● Instructions to follow
Please set the lines down again exactly, from the top of the entries through the line that contains "Si -6.152 3.552 5.036".

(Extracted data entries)
C -6.152 3.552 3.142
C -3.076 3.552 3.142
C 0 3.552 3.142
C 3.076 3.552 3.142
C 6.152 3.552 3.142
C -4.614 6.216 3.142
C -1.538 6.216 3.142
C 1.538 6.216 3.142
C 4.614 6.216 3.142
C 0 8.88 3.142
Si -1.538 0.888 5.036
Si 1.538 0.888 5.036
Si -6.152 3.552 5.036
Si -3.076 3.552 5.036
Si 0 3.552 5.036
Si 3.076 3.552 5.036
Si 6.152 3.552 5.036
Si -4.614 6.216 5.036
Si -1.538 6.216 5.036
Si 1.538 6.216 5.036
Si 4.614 6.216 5.036
Si 0 8.88 5.036
C -3.076 1.776 5.666
C 0 1.776 5.666
C 3.076 1.776 5.666
C -7.69 4.44 5.666
C -4.614 4.44 5.666
C -1.538 4.44 5.666
C 1.538 4.44 5.666
C 4.614 4.44 5.666
C 7.69 4.44 5.666
C -3.076 7.104 5.666
C 0 7.104 5.666
C 3.076 7.104 5.666
Si -3.076 1.776 7.554
Si 0 1.776 7.554
Si 3.076 1.776 7.554
Si -7.69 4.44 7.554
Si -4.614 4.44 7.554
Si -1.538 4.44 7.554
Si 1.538 4.44 7.554
Si 4.614 4.44 7.554
Si 7.69 4.44 7.554
Si -3.076 7.104 7.554
Si 0 7.104 7.554
Si 3.076 7.104 7.554
C 0 0 8.178
C -4.614 2.664 8.178
C -1.538 2.664 8.178
C 1.538 2.664 8.178
C 4.614 2.664 8.178
C -6.152 5.328 8.178
C -3.076 5.328 8.178
C 0 5.328 8.178
C 3.076 5.328 8.178
C 6.152 5.328 8.178
C -1.538 7.992 8.178
C 1.538 7.992 8.178
Si 0 0 10.071
Si -4.614 2.664 10.071
Si -1.538 2.664 10.071
Si 1.538 2.664 10.071
Si 4.614 2.664 10.071
Si -6.152 5.328 10.071
Si -3.076 5.328 10.071
Si 0 5.328 10.071
Si 3.076 5.328 10.071
Si 6.152 5.328 10.071
Si -1.538 7.992 10.071
Si 1.538 7.992 10.071
C -3.076 1.776 10.702
C 0 1.776 10.702
C 3.076 1.776 10.702
C -7.69 4.44 10.702
C -4.614 4.44 10.702
C -1.538 4.44 10.702
C 1.538 4.44 10.702
C 4.614 4.44 10.702
C 7.69 4.44 10.702
C -3.076 7.104 10.702
C 0 7.104 10.702
C 3.076 7.104 10.702
H -3.076 1.776 11.772
H 0 1.776 11.772
H 3.076 1.776 11.772
H -7.69 4.44 11.772
H -4.614 4.44 11.772
H -1.538 4.44 11.772
H 1.538 4.44 11.772
H 4.614 4.44 11.772
H 7.69 4.44 11.772
H -3.076 7.104 11.772
H 0 7.104 11.772
H 3.076 7.104 11.772
H -3.076 1.776 15.632
H 0 1.776 15.632
H 3.076 1.776 15.632
H -7.69 4.44 15.632
H -4.614 4.44 15.632
H -1.538 4.44 15.632
H 1.538 4.44 15.632
H 4.614 4.44 15.632
H 7.69 4.44 15.632
H -3.076 7.104 15.632
H 0 7.104 15.632
H 3.076 7.104 15.632
C -3.076 1.776 16.702
C 0 1.776 16.702
C 3.076 1.776 16.702
C -7.69 4.44 16.702
C -4.614 4.44 16.702
C -1.538 4.44 16.702
C 1.538 4.44 16.702
C 4.614 4.44 16.702
C 7.69 4.44 16.702
C -3.076 7.104 16.702
C 0 7.104 16.702
C 3.076 7.104 16.702
Si 0 0 17.333
Si -4.614 2.664 17.333
Si -1.538 2.664 17.333
Si 1.538 2.664 17.333
Si 4.614 2.664 17.333
Si -6.152 5.328 17.333
Si -3.076 5.328 17.333
Si 0 5.328 17.333
Si 3.076 5.328 17.333
Si 6.152 5.328 17.333
Si -1.538 7.992 17.333
Si 1.538 7.992 17.333
C 0 0 19.227
C -4.614 2.664 19.227
C -1.538 2.664 19.227
C 1.538 2.664 19.227
C 4.614 2.664 19.227
C -6.152 5.328 19.227
C -3.076 5.328 19.227
C 0 5.328 19.227
C 3.076 5.328 19.227
C 6.152 5.328 19.227
C -1.538 7.992 19.227
C 1.538 7.992 19.227
Si -3.076 1.776 19.85
Si 0 1.776 19.85
Si 3.076 1.776 19.85
Si -7.69 4.44 19.85
Si -4.614 4.44 19.85
Si -1.538 4.44 19.85
Si 1.538 4.44 19.85
Si 4.614 4.44 19.85
Si 7.69 4.44 19.85
Si -3.076 7.104 19.85
Si 0 7.104 19.85
Si 3.076 7.104 19.85
C -3.076 1.776 21.738
C 0 1.776 21.738
C 3.076 1.776 21.738
C -7.69 4.44 21.738
C -4.614 4.44 21.738
C -1.538 4.44 21.738
C 1.538 4.44 21.738
C 4.614 4.44 21.738
C 7.69 4.44 21.738
C -3.076 7.104 21.738
C 0 7.104 21.738
C 3.076 7.104 21.738
Si -1.538 0.888 22.369
Si 1.538 0.888 22.369
Si -6.152 3.552 22.369
Si -3.076 3.552 22.369
Si 0 3.552 22.369
Si 3.076 3.552 22.369
Si 6.152 3.552 22.369
Si -4.614 6.216 22.369
Si -1.538 6.216 22.369
Si 1.538 6.216 22.369
Si 4.614 6.216 22.369
Si 0 8.88 22.369
C -1.538 0.888 24.262
C 1.538 0.888 24.262
C -6.152 3.552 24.262
C -3.076 3.552 24.262
C 0 3.552 24.262
C 3.076 3.552 24.262
C 6.152 3.552 24.262
C -4.614 6.216 24.262
C -1.538 6.216 24.262
C 1.538 6.216 24.262
C 4.614 6.216 24.262
C 0 8.88 24.262
Si 0 1.778 24.905
Si 3.074 1.78 24.898
Si -7.69 4.44 24.913
Si -4.622 4.438 24.885
Si -1.537 4.436 24.878
Si 1.541 4.44 24.923
Si 4.615 4.433 24.897
Si 7.698 4.445 24.899
Si -3.073 7.107 24.893
Si 0.001 7.104 24.881
Si 3.072 7.096 24.901
Si 6.151 7.097 24.881
C -0.008 1.793 26.798
C 3.071 1.79 26.775
C -4.631 4.434 26.774
C -1.55 4.432 26.761
C 1.54 4.449 26.835
C 4.627 4.418 26.784
C 7.71 4.458 26.799
C -3.063 7.108 26.812
C -0.004 7.104 26.76
C 3.068 7.081 26.809
C 6.14 7.085 26.777
C 1.543 9.763 26.817
Si -3.097 5.317 27.344
Si -1.56 2.662 27.358
Si -0.016 5.33 27.434
Si 6.157 5.303 27.411
Si -6.155 5.359 27.442
Si -4.626 7.972 27.415
Si -1.509 8.018 27.384
Si 1.525 7.969 27.39
Si 4.598 7.979 27.369
Si 0.031 0.035 27.505
Si 1.532 2.677 27.467
Si 3.1 5.291 27.487
O -1.826 2.789 29.041
O -3.138 5.265 29.015
O 4.62 7.906 29.039
O 1.518 2.559 29.079
O 3.317 5.164 29.095
N -0.236 5.426 29.117
O 1.453 7.831 29.074
O -4.57 7.954 29.093
O -1.302 8.186 29.072
N 0.06 0.098 29.225
N 6.186 5.287 29.193
N -6.118 5.459 29.165
Al -1.635 4.482 29.735
Al 7.824 4.566 29.837
Al -0.021 7.068 29.799
Al 6.042 7.071 29.835
Al 1.56 1.012 29.913
Al 4.628 4.289 29.888
Al -4.402 6.107 30.135
Sc 3.02 8.903 30.15
O -3.259 6.906 31.22
N -4.938 4.67 31.332
N -1.82 4.565 31.535
N -3.233 2.01 31.569
O 4.821 4.243 31.594
O -0.353 7.202 31.567
O 1.602 9.32 31.634
O -1.426 9.671 31.619
O 2.059 1.296 31.66
Al -3.552 3.764 31.984
Al -1.915 6.385 32.154
Al 0.052 8.8 32.344
Al -6.255 5.205 32.475
Al 6.247 4.23 32.554
Al -0.536 4.035 32.721
O 1.156 4.148 33.108
Al -2.78 1.804 33.29
Sc 2.371 2.507 33.277
O -5.317 6.475 33.55
O -2.728 8.037 33.577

● Problem solution
C -6.152 3.552 3.142
C -3.076 3.552 3.142
C 0 3.552 3.142
C 3.076 3.552 3.142
C 6.152 3.552 3.142
C -4.614 6.216 3.142
C -1.538 6.216 3.142
C 1.538 6.216 3.142
C 4.614 6.216 3.142
C 0 8.88 3.142
Si -1.538 0.888 5.036
Si 1.538 0.888 5.036
Si -6.152 3.552 5.036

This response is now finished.